Exercise requirements: Exactly as they appear below, repeat the lines from the one with "function 2.83 eV" through the one with "(211) HfTiC₄O₁₂ surface", and no others.
▽
crystal  symmetry  system  theory  remark  result
As2S3  P21/c  Cl on S's site  ML-HSE06  further charges may be stable  transition level above valence band (+1/0) 1.50 eV
Y3Sc2Sb3  P63/mcm  (10-12) surface  ML-RPBE  -  adsorption energy of H by RPBE -1.03 eV
Cu₃GaP₈  P2/m, no. 10  -  ML-r2SCAN  -  plasma frequency 2.21 eV
NaLuS₂  R3̄m, no. 166  -  ML-HSE06  -  predicted band gap 3.29 eV
K6NaLiCe4S12  Cmmm  -  ML-HSE06  -  predicted band gap 2.17 eV
P6/mmm TiB₂ (101̄2)/P4₂/mnm SnO₂ (110) Schottky contact, coincidence cell 3  -  -  ML-r2SCAN+rVV10 with HSE06 band edges  this method failed a lab check  electron barrier -0.39 eV
Li6Sr2Mg  Pnma  (101) surface  ML-r2SCAN  -  work function 2.83 eV
(001) Ra₂SrF₆ surface  Immm, no. 71  -  ML-r2SCAN  -  ionization energy 6.84 eV
R3̄c InF₃ (011̄2)/Fd3̄m ZnGa₂O₄ (100) junction  -  -  ML-r2SCAN+rVV10 with HSE06 band edges  -  valence offset (film less substrate) -2.11 eV
ZrNCl monolayer/CuZn (110)  -  -  ML-r2SCAN+rVV10 with HSE06 band edges  this method failed a lab check  electron barrier 0.26 eV
Fm3̄m PaAs (100) on a P6₃/mmc AuSn (101̄1) substrate  -  -  ML-r2SCAN+rVV10  this method failed a lab check  work of separation 1.87 J/m²
Ba₂InAsS₅  Cmc2₁, no. 36  -  ML-r2SCAN+rVV10  -  mean electron effective mass 0.49 m_e
Gd₃Si₅ contact on ZnTe (001)  -  -  ML-r2SCAN  -  interface energy -0.02 J/m²
(211) HfTiC₄O₁₂ surface  P4/n, no. 85  from the bulk band edges  ML-r2SCAN  -  ionization energy 8.58 eV
FeRh  Pm3̄m, no. 221  Fe_Rh–Rh_Fe double antisite, charge: 0  ML-r2SCAN  -  energy to exchange two nearby atoms 0.88 eV
Pt(001) on OsB2(110) (ruthenium diboride structure)  -  -  ML-r2SCAN+rVV10  this method failed a lab check  work of separation 4.46 J/m²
△
Exercise answer:
Li6Sr2Mg  Pnma  (101) surface  ML-r2SCAN  -  work function 2.83 eV
(001) Ra₂SrF₆ surface  Immm, no. 71  -  ML-r2SCAN  -  ionization energy 6.84 eV
R3̄c InF₃ (011̄2)/Fd3̄m ZnGa₂O₄ (100) junction  -  -  ML-r2SCAN+rVV10 with HSE06 band edges  -  valence offset (film less substrate) -2.11 eV
ZrNCl monolayer/CuZn (110)  -  -  ML-r2SCAN+rVV10 with HSE06 band edges  this method failed a lab check  electron barrier 0.26 eV
Fm3̄m PaAs (100) on a P6₃/mmc AuSn (101̄1) substrate  -  -  ML-r2SCAN+rVV10  this method failed a lab check  work of separation 1.87 J/m²
Ba₂InAsS₅  Cmc2₁, no. 36  -  ML-r2SCAN+rVV10  -  mean electron effective mass 0.49 m_e
Gd₃Si₅ contact on ZnTe (001)  -  -  ML-r2SCAN  -  interface energy -0.02 J/m²
(211) HfTiC₄O₁₂ surface  P4/n, no. 85  from the bulk band edges  ML-r2SCAN  -  ionization energy 8.58 eV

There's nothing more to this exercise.